Take each line of the entries below that contains "molecule" and copy it.

[Saved data entries]
■ ■ ■ ■ ■

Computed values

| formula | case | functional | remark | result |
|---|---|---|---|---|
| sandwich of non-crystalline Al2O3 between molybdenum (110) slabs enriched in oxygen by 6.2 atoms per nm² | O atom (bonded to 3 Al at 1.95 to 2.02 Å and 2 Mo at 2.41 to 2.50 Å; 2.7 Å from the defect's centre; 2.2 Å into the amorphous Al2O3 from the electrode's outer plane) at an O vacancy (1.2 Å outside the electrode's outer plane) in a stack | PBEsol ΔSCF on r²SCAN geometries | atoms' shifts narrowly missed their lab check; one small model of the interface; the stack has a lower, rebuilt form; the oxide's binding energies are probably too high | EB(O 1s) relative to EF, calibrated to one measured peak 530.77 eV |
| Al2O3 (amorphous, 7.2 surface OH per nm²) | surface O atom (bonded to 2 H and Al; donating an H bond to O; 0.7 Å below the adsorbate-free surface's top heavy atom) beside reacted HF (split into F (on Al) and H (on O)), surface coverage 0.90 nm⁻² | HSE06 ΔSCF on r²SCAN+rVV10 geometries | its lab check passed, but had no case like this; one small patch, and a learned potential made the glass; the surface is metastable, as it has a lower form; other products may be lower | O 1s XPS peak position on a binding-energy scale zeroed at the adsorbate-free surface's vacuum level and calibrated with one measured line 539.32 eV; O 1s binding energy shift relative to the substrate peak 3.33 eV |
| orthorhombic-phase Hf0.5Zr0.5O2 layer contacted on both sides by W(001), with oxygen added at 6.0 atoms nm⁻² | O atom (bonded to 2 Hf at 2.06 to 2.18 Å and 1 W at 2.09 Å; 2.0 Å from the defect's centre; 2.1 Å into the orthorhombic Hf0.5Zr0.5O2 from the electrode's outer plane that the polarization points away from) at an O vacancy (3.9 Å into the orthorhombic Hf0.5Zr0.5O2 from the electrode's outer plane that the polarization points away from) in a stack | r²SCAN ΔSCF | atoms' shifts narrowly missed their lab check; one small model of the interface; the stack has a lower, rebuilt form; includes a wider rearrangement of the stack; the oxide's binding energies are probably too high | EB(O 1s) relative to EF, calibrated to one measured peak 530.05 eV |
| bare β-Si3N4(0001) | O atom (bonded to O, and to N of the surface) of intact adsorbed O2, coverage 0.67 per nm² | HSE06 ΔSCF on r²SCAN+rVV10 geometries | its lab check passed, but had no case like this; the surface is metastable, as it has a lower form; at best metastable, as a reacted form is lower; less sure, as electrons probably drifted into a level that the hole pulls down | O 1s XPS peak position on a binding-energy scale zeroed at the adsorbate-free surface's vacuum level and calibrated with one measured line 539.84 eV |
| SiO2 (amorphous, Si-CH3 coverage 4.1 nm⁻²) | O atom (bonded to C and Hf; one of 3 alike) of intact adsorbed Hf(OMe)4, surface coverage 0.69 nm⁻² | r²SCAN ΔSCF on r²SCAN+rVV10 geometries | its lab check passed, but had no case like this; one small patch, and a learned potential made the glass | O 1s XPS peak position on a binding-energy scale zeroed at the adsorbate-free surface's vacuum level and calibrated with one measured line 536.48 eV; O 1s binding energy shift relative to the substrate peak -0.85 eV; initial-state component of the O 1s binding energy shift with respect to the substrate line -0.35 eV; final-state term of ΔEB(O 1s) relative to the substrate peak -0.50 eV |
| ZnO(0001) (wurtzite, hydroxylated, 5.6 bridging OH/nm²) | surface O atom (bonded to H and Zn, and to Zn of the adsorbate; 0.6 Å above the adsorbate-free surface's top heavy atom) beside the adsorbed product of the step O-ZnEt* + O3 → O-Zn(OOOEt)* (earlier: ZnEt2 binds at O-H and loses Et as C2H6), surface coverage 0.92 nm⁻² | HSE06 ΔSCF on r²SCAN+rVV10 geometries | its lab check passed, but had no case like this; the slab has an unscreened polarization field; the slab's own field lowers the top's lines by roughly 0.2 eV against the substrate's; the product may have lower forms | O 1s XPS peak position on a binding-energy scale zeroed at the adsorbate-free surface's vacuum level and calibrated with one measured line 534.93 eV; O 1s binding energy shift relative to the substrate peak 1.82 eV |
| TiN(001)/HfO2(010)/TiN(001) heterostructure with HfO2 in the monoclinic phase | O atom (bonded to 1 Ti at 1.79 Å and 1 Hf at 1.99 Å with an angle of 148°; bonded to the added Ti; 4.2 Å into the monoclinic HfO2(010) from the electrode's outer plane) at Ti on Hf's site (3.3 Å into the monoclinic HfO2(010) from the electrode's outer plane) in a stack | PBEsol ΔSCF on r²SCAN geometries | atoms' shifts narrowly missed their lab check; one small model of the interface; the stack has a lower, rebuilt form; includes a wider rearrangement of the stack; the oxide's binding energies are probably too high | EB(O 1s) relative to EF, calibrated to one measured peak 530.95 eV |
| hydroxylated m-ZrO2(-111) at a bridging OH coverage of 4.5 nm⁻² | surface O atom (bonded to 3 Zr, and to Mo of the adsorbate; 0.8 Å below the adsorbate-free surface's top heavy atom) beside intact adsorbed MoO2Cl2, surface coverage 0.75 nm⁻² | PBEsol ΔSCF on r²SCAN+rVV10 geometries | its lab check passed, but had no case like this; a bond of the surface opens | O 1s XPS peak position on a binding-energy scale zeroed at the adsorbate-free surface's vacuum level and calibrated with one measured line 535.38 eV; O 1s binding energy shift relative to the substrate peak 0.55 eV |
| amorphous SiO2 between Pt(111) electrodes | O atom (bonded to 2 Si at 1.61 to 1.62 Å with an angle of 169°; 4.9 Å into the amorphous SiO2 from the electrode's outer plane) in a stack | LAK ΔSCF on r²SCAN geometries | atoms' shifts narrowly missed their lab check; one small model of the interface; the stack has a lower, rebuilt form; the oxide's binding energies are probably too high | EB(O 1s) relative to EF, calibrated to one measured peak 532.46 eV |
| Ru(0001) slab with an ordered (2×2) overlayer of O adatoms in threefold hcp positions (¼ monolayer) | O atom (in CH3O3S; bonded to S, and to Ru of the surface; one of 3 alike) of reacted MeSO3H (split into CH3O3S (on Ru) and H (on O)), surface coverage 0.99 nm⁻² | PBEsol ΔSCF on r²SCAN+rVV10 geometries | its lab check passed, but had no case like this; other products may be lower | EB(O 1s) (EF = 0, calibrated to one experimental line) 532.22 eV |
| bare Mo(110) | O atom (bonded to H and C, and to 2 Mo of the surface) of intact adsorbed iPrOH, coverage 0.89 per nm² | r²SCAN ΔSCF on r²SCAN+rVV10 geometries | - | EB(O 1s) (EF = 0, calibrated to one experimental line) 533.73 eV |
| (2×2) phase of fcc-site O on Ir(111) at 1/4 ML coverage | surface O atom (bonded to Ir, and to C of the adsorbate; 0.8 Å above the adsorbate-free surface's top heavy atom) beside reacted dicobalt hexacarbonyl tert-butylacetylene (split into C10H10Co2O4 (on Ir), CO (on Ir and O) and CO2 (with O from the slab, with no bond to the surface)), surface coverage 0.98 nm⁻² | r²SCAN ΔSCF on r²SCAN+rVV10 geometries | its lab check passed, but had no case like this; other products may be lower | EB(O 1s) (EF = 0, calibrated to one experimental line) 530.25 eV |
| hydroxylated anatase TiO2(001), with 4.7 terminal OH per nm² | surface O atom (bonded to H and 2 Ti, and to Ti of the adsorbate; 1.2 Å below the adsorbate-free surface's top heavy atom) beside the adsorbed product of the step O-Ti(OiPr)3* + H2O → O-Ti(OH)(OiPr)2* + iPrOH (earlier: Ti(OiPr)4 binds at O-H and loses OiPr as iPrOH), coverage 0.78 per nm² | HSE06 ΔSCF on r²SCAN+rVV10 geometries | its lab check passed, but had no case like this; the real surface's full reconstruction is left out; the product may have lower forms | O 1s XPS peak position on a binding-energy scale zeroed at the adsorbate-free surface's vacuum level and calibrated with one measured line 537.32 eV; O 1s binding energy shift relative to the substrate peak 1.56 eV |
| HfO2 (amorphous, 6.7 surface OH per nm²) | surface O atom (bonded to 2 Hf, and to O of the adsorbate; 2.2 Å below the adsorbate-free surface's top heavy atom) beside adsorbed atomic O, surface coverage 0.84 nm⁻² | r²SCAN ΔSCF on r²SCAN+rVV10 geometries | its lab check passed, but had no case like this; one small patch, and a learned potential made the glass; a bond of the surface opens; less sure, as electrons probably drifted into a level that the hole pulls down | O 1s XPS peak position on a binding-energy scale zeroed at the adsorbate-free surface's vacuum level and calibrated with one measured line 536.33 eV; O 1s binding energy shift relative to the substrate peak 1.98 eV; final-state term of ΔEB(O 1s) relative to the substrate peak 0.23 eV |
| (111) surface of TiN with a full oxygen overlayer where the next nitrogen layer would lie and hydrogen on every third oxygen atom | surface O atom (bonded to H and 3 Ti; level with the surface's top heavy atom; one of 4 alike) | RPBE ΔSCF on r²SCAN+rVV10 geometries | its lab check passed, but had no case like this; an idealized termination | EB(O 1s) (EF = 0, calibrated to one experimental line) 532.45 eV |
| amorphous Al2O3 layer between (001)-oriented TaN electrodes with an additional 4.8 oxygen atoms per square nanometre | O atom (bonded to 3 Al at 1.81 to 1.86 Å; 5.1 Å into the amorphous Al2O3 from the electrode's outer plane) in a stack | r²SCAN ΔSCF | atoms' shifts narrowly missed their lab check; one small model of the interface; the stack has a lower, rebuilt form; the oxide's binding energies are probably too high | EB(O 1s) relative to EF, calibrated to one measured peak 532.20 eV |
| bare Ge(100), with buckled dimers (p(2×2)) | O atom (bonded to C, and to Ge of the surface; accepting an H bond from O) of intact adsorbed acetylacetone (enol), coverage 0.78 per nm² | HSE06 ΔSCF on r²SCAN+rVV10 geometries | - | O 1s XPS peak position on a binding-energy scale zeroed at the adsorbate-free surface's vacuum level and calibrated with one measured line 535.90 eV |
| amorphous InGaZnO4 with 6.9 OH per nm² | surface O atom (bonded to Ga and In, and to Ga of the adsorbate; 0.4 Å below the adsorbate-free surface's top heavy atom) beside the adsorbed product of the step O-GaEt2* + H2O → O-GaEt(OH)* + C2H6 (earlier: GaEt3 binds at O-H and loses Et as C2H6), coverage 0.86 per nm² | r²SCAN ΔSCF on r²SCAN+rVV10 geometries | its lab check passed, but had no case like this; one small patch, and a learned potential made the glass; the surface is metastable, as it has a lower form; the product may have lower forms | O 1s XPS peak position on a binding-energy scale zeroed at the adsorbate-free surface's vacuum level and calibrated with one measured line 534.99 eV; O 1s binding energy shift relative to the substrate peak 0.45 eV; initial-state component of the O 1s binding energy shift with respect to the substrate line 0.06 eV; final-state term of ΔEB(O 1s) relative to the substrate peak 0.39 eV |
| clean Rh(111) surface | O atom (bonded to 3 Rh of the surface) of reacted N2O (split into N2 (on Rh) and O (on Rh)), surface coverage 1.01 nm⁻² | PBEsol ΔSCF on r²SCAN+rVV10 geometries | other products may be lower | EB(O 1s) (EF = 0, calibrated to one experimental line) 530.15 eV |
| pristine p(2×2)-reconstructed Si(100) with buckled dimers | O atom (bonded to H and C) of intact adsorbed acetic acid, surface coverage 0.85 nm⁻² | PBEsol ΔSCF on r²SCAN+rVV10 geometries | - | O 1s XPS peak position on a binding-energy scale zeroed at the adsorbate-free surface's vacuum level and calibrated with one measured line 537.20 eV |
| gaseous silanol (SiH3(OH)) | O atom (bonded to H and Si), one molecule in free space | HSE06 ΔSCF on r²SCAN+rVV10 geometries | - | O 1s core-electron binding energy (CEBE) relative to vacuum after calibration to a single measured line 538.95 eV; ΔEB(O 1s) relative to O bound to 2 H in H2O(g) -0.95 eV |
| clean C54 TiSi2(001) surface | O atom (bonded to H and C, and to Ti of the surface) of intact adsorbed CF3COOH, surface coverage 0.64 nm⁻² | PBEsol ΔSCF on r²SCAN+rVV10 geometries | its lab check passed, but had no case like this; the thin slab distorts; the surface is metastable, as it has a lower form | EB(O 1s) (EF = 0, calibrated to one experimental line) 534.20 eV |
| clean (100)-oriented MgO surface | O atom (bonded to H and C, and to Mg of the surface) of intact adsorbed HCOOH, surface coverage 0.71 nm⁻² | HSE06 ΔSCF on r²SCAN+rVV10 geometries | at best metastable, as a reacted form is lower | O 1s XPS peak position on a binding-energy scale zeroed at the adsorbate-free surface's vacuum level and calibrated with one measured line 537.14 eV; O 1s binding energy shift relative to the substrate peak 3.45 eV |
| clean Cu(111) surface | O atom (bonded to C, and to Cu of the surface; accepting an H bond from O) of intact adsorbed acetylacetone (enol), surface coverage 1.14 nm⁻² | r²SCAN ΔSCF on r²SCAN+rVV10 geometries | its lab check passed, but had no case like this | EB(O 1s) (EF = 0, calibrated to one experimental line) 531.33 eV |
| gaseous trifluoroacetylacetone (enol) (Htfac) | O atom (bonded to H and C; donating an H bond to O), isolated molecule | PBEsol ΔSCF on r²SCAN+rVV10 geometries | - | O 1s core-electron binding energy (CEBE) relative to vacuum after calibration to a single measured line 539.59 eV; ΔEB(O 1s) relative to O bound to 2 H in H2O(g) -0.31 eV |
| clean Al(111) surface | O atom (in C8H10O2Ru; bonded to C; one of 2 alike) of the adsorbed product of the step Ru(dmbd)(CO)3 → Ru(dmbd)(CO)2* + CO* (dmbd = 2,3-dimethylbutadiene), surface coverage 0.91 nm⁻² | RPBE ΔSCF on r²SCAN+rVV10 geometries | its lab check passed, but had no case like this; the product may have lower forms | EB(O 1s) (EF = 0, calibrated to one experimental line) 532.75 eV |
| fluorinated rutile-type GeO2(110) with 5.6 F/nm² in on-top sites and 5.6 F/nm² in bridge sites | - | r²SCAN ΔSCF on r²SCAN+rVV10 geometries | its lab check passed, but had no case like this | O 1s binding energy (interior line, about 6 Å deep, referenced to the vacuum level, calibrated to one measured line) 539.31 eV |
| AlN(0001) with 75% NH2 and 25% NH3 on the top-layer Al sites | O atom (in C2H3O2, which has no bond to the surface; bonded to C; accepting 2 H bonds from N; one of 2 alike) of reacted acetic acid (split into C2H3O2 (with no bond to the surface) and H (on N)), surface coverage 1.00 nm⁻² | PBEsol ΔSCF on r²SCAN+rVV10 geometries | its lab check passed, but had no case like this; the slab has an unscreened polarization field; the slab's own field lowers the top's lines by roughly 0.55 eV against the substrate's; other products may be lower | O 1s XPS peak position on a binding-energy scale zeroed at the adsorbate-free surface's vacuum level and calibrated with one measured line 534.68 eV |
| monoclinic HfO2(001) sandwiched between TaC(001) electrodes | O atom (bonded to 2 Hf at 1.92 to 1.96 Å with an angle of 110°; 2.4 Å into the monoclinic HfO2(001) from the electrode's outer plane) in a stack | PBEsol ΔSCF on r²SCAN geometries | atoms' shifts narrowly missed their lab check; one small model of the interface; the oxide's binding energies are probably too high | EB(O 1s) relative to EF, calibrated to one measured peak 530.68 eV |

■ ■ ■ ■ ■

### FINISHED EXERCISE
| gaseous silanol (SiH3(OH)) | O atom (bonded to H and Si), one molecule in free space | HSE06 ΔSCF on r²SCAN+rVV10 geometries | - | O 1s core-electron binding energy (CEBE) relative to vacuum after calibration to a single measured line 538.95 eV; ΔEB(O 1s) relative to O bound to 2 H in H2O(g) -0.95 eV |
| gaseous trifluoroacetylacetone (enol) (Htfac) | O atom (bonded to H and C; donating an H bond to O), isolated molecule | PBEsol ΔSCF on r²SCAN+rVV10 geometries | - | O 1s core-electron binding energy (CEBE) relative to vacuum after calibration to a single measured line 539.59 eV; ΔEB(O 1s) relative to O bound to 2 H in H2O(g) -0.31 eV |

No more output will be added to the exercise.